Assignment
From the entries below, transcribe exactly the lines between the line holding "(111)-oriented tetragonal ordered" and the line holding "Sr3ZnAl4 & Pmmn", inclusive; skip all other lines.

Data for review START

Simulation summary

compound & symmetry & system & measured & method & remark & result \\
\hline
rhombohedral BaNb2O8Sr2 & R-3m & - & - & HSE06 & - & ΔH_f -2.98 eV per atom \\
V3S & I-42m & - & - & anisotropic Eliashberg theory in r2SCAN & - & anisotropic Migdal–Eliashberg critical temperature T_c (r²SCAN, SOC-corrected where applicable) 4.8 K \\
(0001)-oriented hexagonal BIn2O12P3 surface & P6_3/m & - & - & r²SCAN & - & VBM depth below vacuum 7.48 eV \\
trigonal AsCsO6Te & P312 & - & - & a fit to the RPA's screening (on r2SCAN's bands) & - & screening parameter 1.33 Å⁻¹ \\
(130)-oriented orthorhombic Bi2Ca surface & Cmcm & - & - & r²SCAN & - & surface energy per unit area 0.41 J m-2 \\
(111)-oriented tetragonal ordered Hf0.5Zr2.5Si2 surface & P4/m & - & - & r²SCAN & - & WF 4.07 eV \\
(10-17)-oriented rhombohedral ordered Mg0.5Zn0.5TiO3 surface & R3 & - & - & r²SCAN & - & surface energy per unit area 1.06 J m-2 \\
hexagonal CaGaGe & P6_3/mmc & - & - & r²SCAN & - & phonon-limited resistivity along the most conductive direction at 300 K 74.09 micro-ohm cm \\
TaMo & Cmmm & - & - & r²SCAN & - & ΔH_f -0.10 eV per atom \\
hexagonal PbS6Ta3 & P6_3/mcm & - & - & r2SCAN+rVV10 & - & D_calc 7.29 g/cc; decomposition energy ΔE_d (compound minus competing phases) -44 meV/atom; cohesion energy 5.85 eV per atom; D(E_F) 0.26 per eV per atom \\
(100)-oriented tetragonal AlGd3O surface & P4/mbm & - & - & r²SCAN & - & surface energy per unit area 1.02 J m-2 \\
monoclinic vanadium(III) oxide & - & - & - & r2SCAN+U, with HSE06's ε∞ & - & max. Gamma-point phonon frequency (incl. LO/TO splitting) 767 1/cm; highest principal index of refraction 2.45 \\
magnesium metasilicate perovskite & - & - & MgSiO3 (enstatite, Pbca): band gap = 8.8 eV (300 K, normal-incidence specular reflectance) & DD-r2SCANH & - & computed energy gap 9.97 eV \\
Ag2SiS3 & P21/c & - & - & PBEsol & - & bulk modulus B_0 46 GPa \\
tetragonal GeO8Zr3 & I-42m & - & - & PBE0 & - & computed energy gap 6.53 eV \\
Zn2SnSiN4 & Pmn21 & (010) surface & - & r²SCAN & - & surface energy per unit area 1.21 J m-2 \\
Zn4SeS3 & R3m & - & - & r²SCAN & - & bulk modulus B_0 75 GPa \\
Sr3ZnAl4 & Pmmn & (100) surface & - & r²SCAN & - & surface energy per unit area 0.75 J m-2 \\
HfTiW4 & F-43m & - & - & Meep, on r2SCAN & - & image contrast of the mask's dense lines 92.1 %; mask ΔBF between two pitches 8.9 nm \\
(001)-oriented tetragonal Ba3Fe2O6 surface & I4/mmm & - & - & r²SCAN & - & surface energy per unit area 0.43 J m-2 \\
Ba4Zr3TiO12 & P4/mmm & (201) surface & - & r²SCAN & - & surface energy per unit area 1.26 J m-2 \\
Tc3Ru & Pm-3m & - & - & r2SCAN+DMFT at 600 K with a fixed double counting, paramagnetic, with an assumed rate for phonons & with mostly assumed scattering & DMFT-calculated specific electrical resistance at 600 K 9.00 micro-ohm cm; Seebeck coefficient S at T = 600 K from dynamical mean-field theory -3.8 μV K⁻¹ \\
Ti3O & R-3c & no spin & - & r²SCAN & - & bulk modulus B_0 164 GPa \\
tetragonal ordered Mg0.5Zn0.5S & P-4m2 & - & - & r2SCAN, from the elastic constants & - & compressional wave speed in the polycrystal 5.85 km/s; shear-wave speed in the polycrystal 2.96 km/s; elastic Debye temperature 353 K \\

Data for review END

Output
(111)-oriented tetragonal ordered Hf0.5Zr2.5Si2 surface & P4/m & - & - & r²SCAN & - & WF 4.07 eV \\
(10-17)-oriented rhombohedral ordered Mg0.5Zn0.5TiO3 surface & R3 & - & - & r²SCAN & - & surface energy per unit area 1.06 J m-2 \\
hexagonal CaGaGe & P6_3/mmc & - & - & r²SCAN & - & phonon-limited resistivity along the most conductive direction at 300 K 74.09 micro-ohm cm \\
TaMo & Cmmm & - & - & r²SCAN & - & ΔH_f -0.10 eV per atom \\
hexagonal PbS6Ta3 & P6_3/mcm & - & - & r2SCAN+rVV10 & - & D_calc 7.29 g/cc; decomposition energy ΔE_d (compound minus competing phases) -44 meV/atom; cohesion energy 5.85 eV per atom; D(E_F) 0.26 per eV per atom \\
(100)-oriented tetragonal AlGd3O surface & P4/mbm & - & - & r²SCAN & - & surface energy per unit area 1.02 J m-2 \\
monoclinic vanadium(III) oxide & - & - & - & r2SCAN+U, with HSE06's ε∞ & - & max. Gamma-point phonon frequency (incl. LO/TO splitting) 767 1/cm; highest principal index of refraction 2.45 \\
magnesium metasilicate perovskite & - & - & MgSiO3 (enstatite, Pbca): band gap = 8.8 eV (300 K, normal-incidence specular reflectance) & DD-r2SCANH & - & computed energy gap 9.97 eV \\
Ag2SiS3 & P21/c & - & - & PBEsol & - & bulk modulus B_0 46 GPa \\
tetragonal GeO8Zr3 & I-42m & - & - & PBE0 & - & computed energy gap 6.53 eV \\
Zn2SnSiN4 & Pmn21 & (010) surface & - & r²SCAN & - & surface energy per unit area 1.21 J m-2 \\
Zn4SeS3 & R3m & - & - & r²SCAN & - & bulk modulus B_0 75 GPa \\
Sr3ZnAl4 & Pmmn & (100) surface & - & r²SCAN & - & surface energy per unit area 0.75 J m-2 \\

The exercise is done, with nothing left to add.